→ **YOUR TASK**:
When the word "moment" appears in a line of the data below, list that line.

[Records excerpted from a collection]
────────

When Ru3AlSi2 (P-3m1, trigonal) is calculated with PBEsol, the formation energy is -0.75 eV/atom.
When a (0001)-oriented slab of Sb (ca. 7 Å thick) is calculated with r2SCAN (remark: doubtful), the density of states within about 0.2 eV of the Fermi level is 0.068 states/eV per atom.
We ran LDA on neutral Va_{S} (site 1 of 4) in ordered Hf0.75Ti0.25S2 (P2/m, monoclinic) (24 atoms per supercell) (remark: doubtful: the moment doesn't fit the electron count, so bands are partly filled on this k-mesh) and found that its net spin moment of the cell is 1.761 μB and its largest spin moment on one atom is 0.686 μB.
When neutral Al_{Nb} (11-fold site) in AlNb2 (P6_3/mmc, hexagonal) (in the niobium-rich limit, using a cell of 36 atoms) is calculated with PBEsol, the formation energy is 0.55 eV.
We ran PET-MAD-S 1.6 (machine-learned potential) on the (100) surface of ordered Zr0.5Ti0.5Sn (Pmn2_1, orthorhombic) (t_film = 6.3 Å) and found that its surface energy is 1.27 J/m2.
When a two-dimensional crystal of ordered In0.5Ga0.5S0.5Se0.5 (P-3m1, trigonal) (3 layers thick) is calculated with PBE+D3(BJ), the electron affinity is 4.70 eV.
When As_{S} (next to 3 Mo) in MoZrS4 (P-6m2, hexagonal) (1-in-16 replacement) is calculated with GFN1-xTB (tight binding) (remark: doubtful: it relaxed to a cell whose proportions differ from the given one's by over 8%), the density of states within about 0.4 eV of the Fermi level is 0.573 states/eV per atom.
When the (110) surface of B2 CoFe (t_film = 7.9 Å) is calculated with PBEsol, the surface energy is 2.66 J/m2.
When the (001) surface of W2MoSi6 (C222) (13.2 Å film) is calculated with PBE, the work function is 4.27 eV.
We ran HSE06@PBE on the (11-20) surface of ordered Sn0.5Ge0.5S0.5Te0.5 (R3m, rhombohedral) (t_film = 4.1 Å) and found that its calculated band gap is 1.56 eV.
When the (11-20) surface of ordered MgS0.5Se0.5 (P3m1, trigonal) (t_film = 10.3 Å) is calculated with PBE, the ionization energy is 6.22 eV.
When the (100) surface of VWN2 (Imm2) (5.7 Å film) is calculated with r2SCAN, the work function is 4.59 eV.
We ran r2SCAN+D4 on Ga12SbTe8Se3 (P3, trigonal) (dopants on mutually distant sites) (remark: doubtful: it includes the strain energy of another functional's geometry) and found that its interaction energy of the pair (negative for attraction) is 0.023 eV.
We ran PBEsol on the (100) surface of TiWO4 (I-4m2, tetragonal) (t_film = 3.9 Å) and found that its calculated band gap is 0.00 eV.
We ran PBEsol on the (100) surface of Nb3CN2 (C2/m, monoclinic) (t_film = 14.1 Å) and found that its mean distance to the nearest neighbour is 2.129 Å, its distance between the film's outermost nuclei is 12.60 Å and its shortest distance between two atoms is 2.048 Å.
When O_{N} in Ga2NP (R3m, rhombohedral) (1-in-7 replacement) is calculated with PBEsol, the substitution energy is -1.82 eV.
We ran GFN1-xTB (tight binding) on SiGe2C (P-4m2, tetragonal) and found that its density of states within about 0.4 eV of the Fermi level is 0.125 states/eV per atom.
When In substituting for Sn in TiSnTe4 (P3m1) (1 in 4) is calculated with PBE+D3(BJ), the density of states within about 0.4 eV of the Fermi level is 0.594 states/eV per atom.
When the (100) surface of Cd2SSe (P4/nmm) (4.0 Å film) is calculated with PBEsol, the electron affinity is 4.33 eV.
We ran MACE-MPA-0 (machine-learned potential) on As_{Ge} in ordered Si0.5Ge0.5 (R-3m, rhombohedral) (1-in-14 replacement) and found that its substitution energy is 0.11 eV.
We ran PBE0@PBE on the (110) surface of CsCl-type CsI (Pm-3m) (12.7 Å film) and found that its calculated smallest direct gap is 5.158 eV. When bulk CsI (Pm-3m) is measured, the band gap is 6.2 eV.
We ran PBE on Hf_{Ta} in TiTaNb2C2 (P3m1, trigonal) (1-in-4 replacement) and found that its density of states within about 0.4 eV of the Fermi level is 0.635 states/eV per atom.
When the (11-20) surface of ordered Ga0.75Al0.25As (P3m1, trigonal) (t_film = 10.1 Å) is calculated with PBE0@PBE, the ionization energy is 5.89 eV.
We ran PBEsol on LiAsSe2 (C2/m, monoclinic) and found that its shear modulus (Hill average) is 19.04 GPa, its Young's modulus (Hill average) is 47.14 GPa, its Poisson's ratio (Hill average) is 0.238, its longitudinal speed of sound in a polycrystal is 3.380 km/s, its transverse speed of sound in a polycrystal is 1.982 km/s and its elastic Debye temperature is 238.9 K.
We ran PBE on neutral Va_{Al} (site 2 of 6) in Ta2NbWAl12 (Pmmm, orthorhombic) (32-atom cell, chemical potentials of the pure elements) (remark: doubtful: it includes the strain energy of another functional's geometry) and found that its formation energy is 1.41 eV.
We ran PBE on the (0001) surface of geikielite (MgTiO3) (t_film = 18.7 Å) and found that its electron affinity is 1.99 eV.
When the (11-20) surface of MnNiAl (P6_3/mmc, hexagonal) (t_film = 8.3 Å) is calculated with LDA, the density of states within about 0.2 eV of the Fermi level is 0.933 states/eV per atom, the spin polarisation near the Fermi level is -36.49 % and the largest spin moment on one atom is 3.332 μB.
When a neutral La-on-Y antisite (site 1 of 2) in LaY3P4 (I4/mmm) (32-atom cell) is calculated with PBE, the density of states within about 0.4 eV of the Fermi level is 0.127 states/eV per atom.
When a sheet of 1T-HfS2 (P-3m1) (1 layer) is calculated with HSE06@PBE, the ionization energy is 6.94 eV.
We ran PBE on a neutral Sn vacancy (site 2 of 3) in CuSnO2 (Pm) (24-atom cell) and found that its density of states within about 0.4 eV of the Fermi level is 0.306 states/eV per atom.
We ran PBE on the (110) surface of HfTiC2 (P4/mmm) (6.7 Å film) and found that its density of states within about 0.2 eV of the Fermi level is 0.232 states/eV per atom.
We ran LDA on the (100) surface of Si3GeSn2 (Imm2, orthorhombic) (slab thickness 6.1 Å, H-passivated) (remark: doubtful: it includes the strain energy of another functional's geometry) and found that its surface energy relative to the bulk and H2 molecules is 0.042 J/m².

────────

→ **YOUR RESPONSE**:
We ran LDA on neutral Va_{S} (site 1 of 4) in ordered Hf0.75Ti0.25S2 (P2/m, monoclinic) (24 atoms per supercell) (remark: doubtful: the moment doesn't fit the electron count, so bands are partly filled on this k-mesh) and found that its net spin moment of the cell is 1.761 μB and its largest spin moment on one atom is 0.686 μB.
When the (11-20) surface of MnNiAl (P6_3/mmc, hexagonal) (t_film = 8.3 Å) is calculated with LDA, the density of states within about 0.2 eV of the Fermi level is 0.933 states/eV per atom, the spin polarisation near the Fermi level is -36.49 % and the largest spin moment on one atom is 3.332 μB.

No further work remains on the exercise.